Assigned task:
Reading the data below, count the lines that carry the string "basis". Give nothing but the count.

>>>>

First-principles data

antipolar orthorhombic (Pbca) HfO2 with Si on 6.25% of the cation sites, clamped to the polar phase's (001) plane at 0% biaxial strain, in its own lowest orientation, one quasi-random Hf30Si2O64 cell / r2SCAN+rVV10 / volume per cation: 32.90 Å^3 / half the trace of the in-plane stress tensor (tensile positive): 5.1 GPa
polar orthorhombic (Pca21) Hf0.5Zr0.5O2 with Ce on 6.25% of the cation sites, epitaxial constraint: polar phase (111), biaxial strain +1%, orientation of lowest energy for this phase, 1 SQS, Hf15Zr15Ce2O64 / r2SCAN+rVV10 / volume per cation: 34.41 Å^3 / half the trace of the in-plane stress tensor (tensile positive): 3.8 GPa
wurtzite GaN in which Zn replaces 12.5% of the cations and 4.17% of the N sites are left vacant for charge compensation, no applied stress, one SQS realization with cell contents Ga42Zn6N46 / r2SCAN+rVV10 / volume per cation: 23.02 Å^3 / ratio of lattice constants c/a: 1.628 / average internal cell parameter u, in units of c: 0.3773
zinc blende GaN with Zn on 25% of the cation sites and Zr on 25% of the cation sites, stress-free, one quasi-random Ga24Zn12Zr12N48 cell / r2SCAN+rVV10 / volume per cation: 24.89 Å^3
Co-doped tetragonal (P42/nmc) HfO2 with Co on 6.25% of cation sites and compensating vacancies on 3.12% of O sites, no applied stress, one SQS realization with cell contents Hf30Co2O62 / r2SCAN+rVV10 (remark: the tetragonal cell is distorted, and is tetragonal only on average) / volume per cation: 32.84 Å^3 / total spin magnetic moment per cell, from a ferromagnetic starting configuration: 6 μ_B
wurtzite ZnO containing 66.7 at.% magnesium relative to total cations, stress-free, one Mg32Zn16O48 SQS, homogeneous ferroelectric reversal along the path through the layered-hexagonal nonpolar reference / r2SCAN+rVV10 / volume per cation site at the transition state: 22.86 Å^3 / c/a (TS): 1.400 / theoretical energy band gap (at the transition state): 2.95 eV
Y,F-codoped polar orthorhombic ZrO2 (Pca2₁) with Y on 3.12% of cation sites and F on 1.56% of anion sites, no applied stress, one SQS realization with cell contents Zr31YO63F / r2SCAN+rVV10 / volume per cation: 34.09 Å^3 / mean displacement of the anions along the polar axis from the cubic fluorite positions: 0.286 Å
layered hexagonal AlN (layers constrained to be planar) with 33.3% of the cations replaced by Sc atoms that fill adjacent basal planes one after another, σ = 0, Al32Sc16N48 supercell / r2SCAN+rVV10 / volume per cation: 21.92 Å^3 / ratio of lattice constants c/a: 1.217
polar orthorhombic (Pca21) ZrO2, (001) film at +1% biaxial strain, uniform polarization reversal with oxygen crossing the cation planes, through Pbcm / r2SCAN+rVV10 / volume per cation site at the transition state: 33.32 Å^3 / theoretical energy band gap (at the transition state): 4.26 eV
Gd-doped tetragonal (P42/nmc) HfO2 with Gd on 6.25% of cation sites and compensating vacancies on 1.56% of O sites, epitaxial constraint: polar phase (111), biaxial strain +1%, orientation of lowest energy for this phase, 1 SQS, Hf30Gd2O63 / r2SCAN+rVV10 (remark: the tetragonal cell is distorted, and is tetragonal only on average) / volume per cation: 33.51 Å^3 / half the trace of the in-plane stress tensor (tensile positive): 0.0 GPa
polar orthorhombic (Pca21) HfO2 with La on 6.25% of the cation sites and Nb on 6.25% of the cation sites, (001)-oriented film at +2% biaxial strain, single Hf28La2Nb2O64 special quasirandom structure / r2SCAN+rVV10 / volume per cation: 34.75 Å^3 / mean displacement of the anions along the polar axis from the cubic fluorite positions: 0.251 Å / half the trace of the in-plane stress tensor (tensile positive): 7.7 GPa
polar orthorhombic (Pca21) Hf0.5Zr0.5O2 with Mg on 3.12% of the cation sites and compensating vacancies on 1.56% of the O sites, (001) film at -3% biaxial strain, one quasi-random Zr16Hf15MgO63 cell, uniform polarization reversal with the polar and spacer layers swapping roles / r2SCAN+rVV10 / volume per cation site at the transition state: 32.12 Å^3 / theoretical energy band gap (at the transition state): 4.30 eV
B-doped layered hexagonal GaN (16.7% of cation sites, layers held flat), εxx = εyy = -3% referred to the wurtzite phase's (0001) plane, one SQS realization, Ga40B8N48 / r2SCAN+rVV10 / volume per cation: 22.95 Å^3 / ratio of lattice constants c/a: 2.007 / half the trace of the in-plane stress tensor (tensile positive): -13.8 GPa
wurtzite Al0.83Sc0.17N containing 2.08 at.% indium relative to total cations, no applied stress, one SQS realization with cell contents Al39Sc8InN48 / r2SCAN+rVV10 / volume per cation: 22.08 Å^3 / ratio of lattice constants c/a: 1.578 / average internal cell parameter u, in units of c: 0.3859
polar orthorhombic (Pca21) ZrO2 with Ga on 6.25% of the cation sites and Ta on 6.25% of the cation sites, no applied stress, one SQS realization with cell contents Zr28Ga2Ta2O64 / r2SCAN+rVV10 / volume per cation: 33.57 Å^3 / mean displacement of the anions along the polar axis from the cubic fluorite positions: 0.258 Å
polar orthorhombic (Pca21) ZrO2 with Ca on 3.12% of the cation sites and compensating vacancies on 1.56% of the O sites, (111) film at +1% biaxial strain, one quasi-random Zr31CaO63 cell, uniform polarization reversal through the tetragonal structure / r2SCAN+rVV10 / volume per cation site at the transition state: 34.29 Å^3 / theoretical energy band gap (at the transition state): 4.25 eV
polar orthorhombic (Pca21) ZrO2 with Sr on 3.12% of the cation sites and compensating vacancies on 1.56% of the O sites, (111) film at +2% biaxial strain, one quasi-random Zr31SrO63 cell, lowest unconstrained path found for polarization reversal in 32 formula units / r2SCAN+rVV10 / volume per cation site at the transition state: 34.67 Å^3 / theoretical energy band gap (at the transition state): 4.19 eV
wurtzite-type GaN with magnesium substituted on 4.17% and germanium on 4.17% of the cation sites, no applied stress, one SQS realization with cell contents Ga44Mg2Ge2N48 / r2SCAN+rVV10 / volume per cation: 22.69 Å^3 / ratio of lattice constants c/a: 1.628 / average internal cell parameter u, in units of c: 0.3770
Ca-doped polar orthorhombic Hf0.5Zr0.5O2 (Pca2₁) with Ca on 3.12% of cation sites and charge-compensating vacancies on 1.56% of O sites, uniform switching with polar-spacer interchange, (001) film, ε_biax = -2%, one quasirandom Zr16Hf15CaO63 cell / r2SCAN+rVV10 / volume per cation site at the transition state: 32.76 Å^3 / theoretical energy band gap (at the transition state): 4.27 eV
Sc-doped polar orthorhombic Hf0.5Zr0.5O2 (Pca2₁) with Sc on 6.25% of cation sites and charge-compensating vacancies on 1.56% of O sites, (001)-oriented film at +2% biaxial strain, single Hf15Zr15Sc2O63 special quasirandom structure / r2SCAN+rVV10 / volume per cation: 34.46 Å^3 / mean displacement of the anions along the polar axis from the cubic fluorite positions: 0.252 Å / half the trace of the in-plane stress tensor (tensile positive): 8.2 GPa
Al,F-codoped polar orthorhombic HfO2 (Pca2₁) with Al on 12.5% of cation sites and F on 6.25% of anion sites, σ = 0, Hf28Al4O60F4 SQS (one configuration), homogeneous P reversal through Pbcm, O anions traversing the metal planes / r2SCAN+rVV10 (remark: a more distorted form of the stress-free polar phase is lower) / volume per cation site at the transition state: 31.88 Å^3 / theoretical energy band gap (at the transition state): 4.60 eV
Mg-doped tetragonal (P42/nmc) ZrO2 with Mg on 3.12% of cation sites and compensating vacancies on 1.56% of O sites, epitaxial constraint: polar phase (001), biaxial strain 0%, orientation of lowest energy for this phase, 1 SQS, Zr31MgO63 / r2SCAN+rVV10 / volume per cation: 33.77 Å^3 / half the trace of the in-plane stress tensor (tensile positive): 1.4 GPa
wurtzite-type AlN with beryllium substituted on 25% and germanium on 25% of the cation sites, no applied stress, one SQS realization with cell contents Al24Be12Ge12N48 / r2SCAN+rVV10 / volume per cation: 19.72 Å^3 / ratio of lattice constants c/a: 1.616 / average internal cell parameter u, in units of c: 0.3784
tetragonal (P42/nmc) HfO2 doped with 18.8 at.% Si (cation basis), no applied stress, one SQS realization with cell contents Hf26Si6O64 / r2SCAN+rVV10 (remark: the tetragonal cell is distorted, and is tetragonal only on average) / volume per cation: 32.35 Å^3
Gd-doped tetragonal (P42/nmc) ZrO2 with Gd on 6.25% of cation sites and compensating vacancies on 1.56% of O sites, epitaxial constraint: polar phase (111), biaxial strain -2%, orientation of lowest energy for this phase, 1 SQS, Zr30Gd2O63 / r2SCAN+rVV10 / volume per cation: 33.64 Å^3 / half the trace of the in-plane stress tensor (tensile positive): -3.0 GPa
tetragonal (P42/nmc) Hf0.5Zr0.5O2 doped with 6.25 at.% Ti (cation basis), epitaxial constraint: polar phase (111), biaxial strain +1%, orientation of lowest energy for this phase, 1 SQS, Hf15Zr15Ti2O64 / r2SCAN+rVV10 / volume per cation: 33.35 Å^3 / half the trace of the in-plane stress tensor (tensile positive): -0.4 GPa
halite-type ZnO with strontium replacing 16.7% of the host cations, no applied stress, one SQS realization with cell contents Zn40Sr8O48 / r2SCAN+rVV10 / volume per cation: 22.27 Å^3
Ga-doped tetragonal (P42/nmc) Hf0.5Zr0.5O2 with Ga on 6.25% of cation sites and compensating vacancies on 1.56% of O sites, epitaxial constraint: polar phase (111), biaxial strain -3%, orientation of lowest energy for this phase, 1 SQS, Hf15Zr15Ga2O63 / r2SCAN+rVV10 (remark: the tetragonal cell is distorted, and is tetragonal only on average) / volume per cation: 33.63 Å^3 / half the trace of the in-plane stress tensor (tensile positive): 0.0 GPa
La-doped layered hexagonal Al0.67Sc0.33N (16.7% of cation sites, layers held flat), εxx = εyy = -2% referred to the wurtzite phase's (0001) plane, one SQS realization, Al24Sc16La8N48 / r2SCAN+rVV10 / volume per cation: 24.37 Å^3 / ratio of lattice constants c/a: 1.499 / half the trace of the in-plane stress tensor (tensile positive): -18.0 GPa
wurtzite Al0.75Sc0.25N containing 16.7 at.% lanthanum relative to total cations, (0001)-oriented film at +2% biaxial strain, single Al28Sc12La8N48 special quasirandom structure / r2SCAN+rVV10 / volume per cation: 25.96 Å^3 / ratio of lattice constants c/a: 1.484 / average internal cell parameter u, in units of c: 0.4028 / half the trace of the in-plane stress tensor (tensile positive): 4.2 GPa
antipolar orthorhombic (Pbca) ZrO2 with Sc on 6.25% of the cation sites and compensating vacancies on 1.56% of the O sites, clamped to the polar phase's (111) plane at +1% biaxial strain, in its own lowest orientation, one quasi-random Zr30Sc2O63 cell / r2SCAN+rVV10 / volume per cation: 34.12 Å^3 / half the trace of the in-plane stress tensor (tensile positive): 4.2 GPa
wurtzite Al0.75Sc0.25N with In on 12.5% of the cation sites, stress-free, one quasi-random Al30Sc12In6N48 cell / r2SCAN+rVV10 / volume per cation: 23.61 Å^3 / ratio of lattice constants c/a: 1.564 / average internal cell parameter u, in units of c: 0.3886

<<<<

Expected answer:
2